TASK TO CARRY OUT → Copy, from the entries below, each line where the word "Immm" can be found.

(EXERCISE MATERIAL Opens)

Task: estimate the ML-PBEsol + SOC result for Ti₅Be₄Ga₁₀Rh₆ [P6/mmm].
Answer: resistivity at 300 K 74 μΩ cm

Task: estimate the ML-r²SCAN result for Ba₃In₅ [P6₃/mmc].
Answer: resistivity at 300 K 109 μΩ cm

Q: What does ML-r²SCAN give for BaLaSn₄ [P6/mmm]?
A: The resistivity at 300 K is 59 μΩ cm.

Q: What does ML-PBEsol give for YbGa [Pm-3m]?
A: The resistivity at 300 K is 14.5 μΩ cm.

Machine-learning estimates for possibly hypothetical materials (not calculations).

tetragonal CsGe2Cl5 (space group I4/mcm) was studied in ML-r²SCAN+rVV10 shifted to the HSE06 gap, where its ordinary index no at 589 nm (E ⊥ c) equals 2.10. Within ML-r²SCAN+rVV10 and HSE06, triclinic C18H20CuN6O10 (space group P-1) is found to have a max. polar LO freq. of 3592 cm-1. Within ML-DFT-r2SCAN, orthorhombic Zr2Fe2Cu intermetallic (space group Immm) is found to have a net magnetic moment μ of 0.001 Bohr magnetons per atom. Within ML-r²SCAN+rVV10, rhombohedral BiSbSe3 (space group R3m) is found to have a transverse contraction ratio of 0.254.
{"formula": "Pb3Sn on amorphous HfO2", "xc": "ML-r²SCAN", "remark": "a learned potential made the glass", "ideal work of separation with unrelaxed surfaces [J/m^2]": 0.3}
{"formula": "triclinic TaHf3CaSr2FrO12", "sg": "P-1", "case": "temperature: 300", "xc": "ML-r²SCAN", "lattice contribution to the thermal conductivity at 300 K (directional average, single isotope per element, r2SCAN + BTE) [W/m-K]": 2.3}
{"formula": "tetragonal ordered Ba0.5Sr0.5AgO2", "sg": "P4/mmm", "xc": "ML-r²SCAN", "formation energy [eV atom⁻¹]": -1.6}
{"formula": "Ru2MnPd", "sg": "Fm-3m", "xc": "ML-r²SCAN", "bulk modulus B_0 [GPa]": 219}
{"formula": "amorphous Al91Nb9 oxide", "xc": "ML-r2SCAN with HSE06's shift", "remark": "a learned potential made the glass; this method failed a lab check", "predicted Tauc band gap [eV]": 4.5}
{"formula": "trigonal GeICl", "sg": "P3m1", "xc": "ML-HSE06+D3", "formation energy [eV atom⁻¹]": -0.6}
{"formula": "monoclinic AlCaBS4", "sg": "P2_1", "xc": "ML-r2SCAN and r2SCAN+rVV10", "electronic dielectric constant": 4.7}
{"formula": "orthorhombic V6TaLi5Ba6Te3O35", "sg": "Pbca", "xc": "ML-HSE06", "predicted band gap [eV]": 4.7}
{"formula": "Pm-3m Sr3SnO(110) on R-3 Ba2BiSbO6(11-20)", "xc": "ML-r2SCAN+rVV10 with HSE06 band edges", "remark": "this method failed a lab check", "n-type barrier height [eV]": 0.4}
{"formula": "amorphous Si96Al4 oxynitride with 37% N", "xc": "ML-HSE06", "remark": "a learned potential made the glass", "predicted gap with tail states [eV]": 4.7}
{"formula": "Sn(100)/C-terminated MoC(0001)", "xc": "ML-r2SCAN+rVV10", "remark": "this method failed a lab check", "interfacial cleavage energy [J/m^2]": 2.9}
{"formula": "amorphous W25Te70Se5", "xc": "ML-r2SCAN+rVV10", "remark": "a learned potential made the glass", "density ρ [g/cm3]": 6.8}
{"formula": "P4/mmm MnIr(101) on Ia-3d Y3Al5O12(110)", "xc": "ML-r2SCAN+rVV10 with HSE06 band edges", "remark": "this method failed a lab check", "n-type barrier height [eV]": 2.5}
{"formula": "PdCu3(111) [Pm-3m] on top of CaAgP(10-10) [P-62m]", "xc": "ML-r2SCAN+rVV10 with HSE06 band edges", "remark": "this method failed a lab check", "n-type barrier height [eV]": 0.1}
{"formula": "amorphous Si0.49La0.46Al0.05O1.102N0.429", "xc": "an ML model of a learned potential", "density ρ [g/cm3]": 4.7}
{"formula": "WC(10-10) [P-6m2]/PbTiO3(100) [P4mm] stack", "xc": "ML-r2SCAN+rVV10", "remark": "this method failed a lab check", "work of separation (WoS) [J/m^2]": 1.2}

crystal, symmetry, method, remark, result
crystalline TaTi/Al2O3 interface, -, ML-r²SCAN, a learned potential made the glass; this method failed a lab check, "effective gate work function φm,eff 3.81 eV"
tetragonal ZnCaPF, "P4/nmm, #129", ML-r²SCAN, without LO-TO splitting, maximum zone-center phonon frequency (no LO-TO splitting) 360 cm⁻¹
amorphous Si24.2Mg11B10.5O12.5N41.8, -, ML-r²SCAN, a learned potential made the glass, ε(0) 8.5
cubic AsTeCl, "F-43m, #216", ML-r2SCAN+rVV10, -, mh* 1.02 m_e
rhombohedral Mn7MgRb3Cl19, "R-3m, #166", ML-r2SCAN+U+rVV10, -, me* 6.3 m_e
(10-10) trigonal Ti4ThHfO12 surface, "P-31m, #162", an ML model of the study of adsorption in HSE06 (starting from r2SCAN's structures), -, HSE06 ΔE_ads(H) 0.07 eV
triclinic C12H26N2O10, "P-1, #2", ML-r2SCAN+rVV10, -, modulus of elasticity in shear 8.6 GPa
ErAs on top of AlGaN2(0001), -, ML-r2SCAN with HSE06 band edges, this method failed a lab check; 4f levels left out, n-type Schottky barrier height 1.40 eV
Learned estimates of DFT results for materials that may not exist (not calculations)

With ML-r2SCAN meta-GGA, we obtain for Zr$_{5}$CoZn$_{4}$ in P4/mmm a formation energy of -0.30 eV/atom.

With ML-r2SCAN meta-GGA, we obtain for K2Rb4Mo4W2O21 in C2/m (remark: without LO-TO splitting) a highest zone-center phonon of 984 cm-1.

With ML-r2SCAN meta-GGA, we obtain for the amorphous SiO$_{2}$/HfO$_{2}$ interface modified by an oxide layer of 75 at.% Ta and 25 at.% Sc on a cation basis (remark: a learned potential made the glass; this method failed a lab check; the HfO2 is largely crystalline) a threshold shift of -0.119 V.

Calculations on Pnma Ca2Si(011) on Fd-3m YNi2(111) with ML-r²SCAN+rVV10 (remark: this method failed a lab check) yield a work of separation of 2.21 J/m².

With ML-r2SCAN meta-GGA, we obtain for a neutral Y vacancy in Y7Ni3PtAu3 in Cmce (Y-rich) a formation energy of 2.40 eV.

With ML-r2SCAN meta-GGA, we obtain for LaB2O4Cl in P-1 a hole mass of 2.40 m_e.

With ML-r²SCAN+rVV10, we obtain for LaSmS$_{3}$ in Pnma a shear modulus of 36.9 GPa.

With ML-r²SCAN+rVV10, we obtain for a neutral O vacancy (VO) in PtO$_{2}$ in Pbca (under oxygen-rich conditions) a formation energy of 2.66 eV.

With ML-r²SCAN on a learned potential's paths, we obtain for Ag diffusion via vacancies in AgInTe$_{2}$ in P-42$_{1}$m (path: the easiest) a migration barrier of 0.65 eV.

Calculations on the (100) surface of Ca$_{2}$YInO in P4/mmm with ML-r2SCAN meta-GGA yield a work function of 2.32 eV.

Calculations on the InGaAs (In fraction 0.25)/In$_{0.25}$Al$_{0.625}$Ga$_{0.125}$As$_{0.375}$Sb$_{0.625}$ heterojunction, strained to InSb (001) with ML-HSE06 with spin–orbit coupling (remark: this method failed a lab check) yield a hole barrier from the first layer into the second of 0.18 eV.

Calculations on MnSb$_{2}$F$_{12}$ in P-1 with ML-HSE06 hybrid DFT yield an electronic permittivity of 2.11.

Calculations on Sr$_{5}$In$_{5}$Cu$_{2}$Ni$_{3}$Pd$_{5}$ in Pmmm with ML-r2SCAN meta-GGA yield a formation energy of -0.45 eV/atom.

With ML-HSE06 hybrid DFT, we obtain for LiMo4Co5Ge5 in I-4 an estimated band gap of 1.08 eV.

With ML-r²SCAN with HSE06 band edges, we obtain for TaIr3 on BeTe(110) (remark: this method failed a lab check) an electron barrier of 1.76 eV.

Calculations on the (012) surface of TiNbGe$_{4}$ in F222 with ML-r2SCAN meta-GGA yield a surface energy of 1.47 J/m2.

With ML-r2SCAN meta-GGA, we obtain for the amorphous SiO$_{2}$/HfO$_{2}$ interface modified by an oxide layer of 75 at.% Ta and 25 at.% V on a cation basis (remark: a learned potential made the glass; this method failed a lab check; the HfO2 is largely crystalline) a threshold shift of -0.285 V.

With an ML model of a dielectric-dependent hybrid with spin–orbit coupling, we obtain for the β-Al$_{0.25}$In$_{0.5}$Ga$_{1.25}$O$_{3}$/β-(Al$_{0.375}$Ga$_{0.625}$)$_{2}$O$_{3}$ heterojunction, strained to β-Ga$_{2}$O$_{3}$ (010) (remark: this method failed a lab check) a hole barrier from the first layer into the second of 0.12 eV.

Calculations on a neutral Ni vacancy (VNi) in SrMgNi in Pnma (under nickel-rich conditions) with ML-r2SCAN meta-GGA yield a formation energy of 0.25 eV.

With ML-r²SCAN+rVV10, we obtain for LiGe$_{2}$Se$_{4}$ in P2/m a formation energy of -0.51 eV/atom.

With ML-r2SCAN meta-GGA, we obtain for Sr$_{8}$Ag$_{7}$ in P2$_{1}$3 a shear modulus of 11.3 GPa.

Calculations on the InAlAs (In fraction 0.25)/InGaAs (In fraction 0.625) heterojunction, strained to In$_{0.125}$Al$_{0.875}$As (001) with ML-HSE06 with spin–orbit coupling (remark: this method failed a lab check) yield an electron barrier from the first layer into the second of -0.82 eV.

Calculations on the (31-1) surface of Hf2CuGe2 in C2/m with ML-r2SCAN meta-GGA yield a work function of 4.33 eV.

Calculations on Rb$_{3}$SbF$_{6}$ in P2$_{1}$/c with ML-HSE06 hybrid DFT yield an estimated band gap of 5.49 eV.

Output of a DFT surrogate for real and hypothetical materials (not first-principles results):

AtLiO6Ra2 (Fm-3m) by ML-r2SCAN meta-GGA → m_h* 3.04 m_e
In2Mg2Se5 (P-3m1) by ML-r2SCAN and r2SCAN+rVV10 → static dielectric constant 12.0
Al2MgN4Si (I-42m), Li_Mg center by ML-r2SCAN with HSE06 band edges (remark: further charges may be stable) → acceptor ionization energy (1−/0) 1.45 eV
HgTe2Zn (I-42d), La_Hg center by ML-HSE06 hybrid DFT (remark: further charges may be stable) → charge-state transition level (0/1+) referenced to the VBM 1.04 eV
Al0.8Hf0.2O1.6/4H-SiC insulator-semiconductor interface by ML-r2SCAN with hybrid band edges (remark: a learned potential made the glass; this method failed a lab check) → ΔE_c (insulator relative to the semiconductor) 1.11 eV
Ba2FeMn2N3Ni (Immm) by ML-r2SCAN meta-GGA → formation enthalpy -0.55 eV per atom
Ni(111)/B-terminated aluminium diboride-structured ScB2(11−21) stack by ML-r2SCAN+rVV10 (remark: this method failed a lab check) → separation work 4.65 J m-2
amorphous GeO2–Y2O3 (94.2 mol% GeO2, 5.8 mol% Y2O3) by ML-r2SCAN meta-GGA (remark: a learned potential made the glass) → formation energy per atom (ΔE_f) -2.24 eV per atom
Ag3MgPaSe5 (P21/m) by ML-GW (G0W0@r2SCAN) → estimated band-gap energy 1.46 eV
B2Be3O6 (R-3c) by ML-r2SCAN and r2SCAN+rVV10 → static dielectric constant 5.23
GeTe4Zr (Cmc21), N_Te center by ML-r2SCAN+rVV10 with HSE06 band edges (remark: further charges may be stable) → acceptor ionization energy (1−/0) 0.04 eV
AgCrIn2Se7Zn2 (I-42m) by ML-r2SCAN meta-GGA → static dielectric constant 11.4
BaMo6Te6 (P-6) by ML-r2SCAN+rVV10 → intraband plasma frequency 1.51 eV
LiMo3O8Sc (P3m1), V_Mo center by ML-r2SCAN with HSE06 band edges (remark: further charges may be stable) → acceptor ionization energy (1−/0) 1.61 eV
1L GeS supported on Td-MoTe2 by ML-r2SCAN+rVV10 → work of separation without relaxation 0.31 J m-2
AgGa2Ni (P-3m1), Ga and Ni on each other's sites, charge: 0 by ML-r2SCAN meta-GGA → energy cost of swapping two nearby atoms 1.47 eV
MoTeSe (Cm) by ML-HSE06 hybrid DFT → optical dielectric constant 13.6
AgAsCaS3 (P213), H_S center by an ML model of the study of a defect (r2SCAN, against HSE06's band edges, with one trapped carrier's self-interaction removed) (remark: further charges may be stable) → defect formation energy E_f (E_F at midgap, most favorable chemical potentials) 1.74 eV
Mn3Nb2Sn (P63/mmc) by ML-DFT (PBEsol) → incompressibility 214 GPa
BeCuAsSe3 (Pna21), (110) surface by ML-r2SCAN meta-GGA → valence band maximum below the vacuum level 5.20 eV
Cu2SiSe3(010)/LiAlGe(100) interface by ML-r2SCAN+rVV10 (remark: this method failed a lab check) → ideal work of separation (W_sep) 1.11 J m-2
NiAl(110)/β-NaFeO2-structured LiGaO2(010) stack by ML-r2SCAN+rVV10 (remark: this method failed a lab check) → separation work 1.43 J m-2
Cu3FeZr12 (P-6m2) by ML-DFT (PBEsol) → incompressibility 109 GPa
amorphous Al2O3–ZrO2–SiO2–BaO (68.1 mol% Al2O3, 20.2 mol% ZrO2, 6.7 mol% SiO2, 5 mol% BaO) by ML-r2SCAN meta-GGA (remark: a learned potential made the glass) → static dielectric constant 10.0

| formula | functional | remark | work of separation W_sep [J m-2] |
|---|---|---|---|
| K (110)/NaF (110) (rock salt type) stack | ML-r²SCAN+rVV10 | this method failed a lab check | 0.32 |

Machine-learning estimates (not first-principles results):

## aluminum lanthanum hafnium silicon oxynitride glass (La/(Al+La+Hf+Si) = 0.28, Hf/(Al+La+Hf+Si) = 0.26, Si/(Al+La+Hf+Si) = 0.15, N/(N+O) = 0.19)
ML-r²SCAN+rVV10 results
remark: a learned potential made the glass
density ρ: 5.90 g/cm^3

(EXERCISE MATERIAL Closes)

SOLUTION FOR THIS PROBLEM →
tetragonal CsGe2Cl5 (space group I4/mcm) was studied in ML-r²SCAN+rVV10 shifted to the HSE06 gap, where its ordinary index no at 589 nm (E ⊥ c) equals 2.10. Within ML-r²SCAN+rVV10 and HSE06, triclinic C18H20CuN6O10 (space group P-1) is found to have a max. polar LO freq. of 3592 cm-1. Within ML-DFT-r2SCAN, orthorhombic Zr2Fe2Cu intermetallic (space group Immm) is found to have a net magnetic moment μ of 0.001 Bohr magnetons per atom. Within ML-r²SCAN+rVV10, rhombohedral BiSbSe3 (space group R3m) is found to have a transverse contraction ratio of 0.254.
Ba2FeMn2N3Ni (Immm) by ML-r2SCAN meta-GGA → formation enthalpy -0.55 eV per atom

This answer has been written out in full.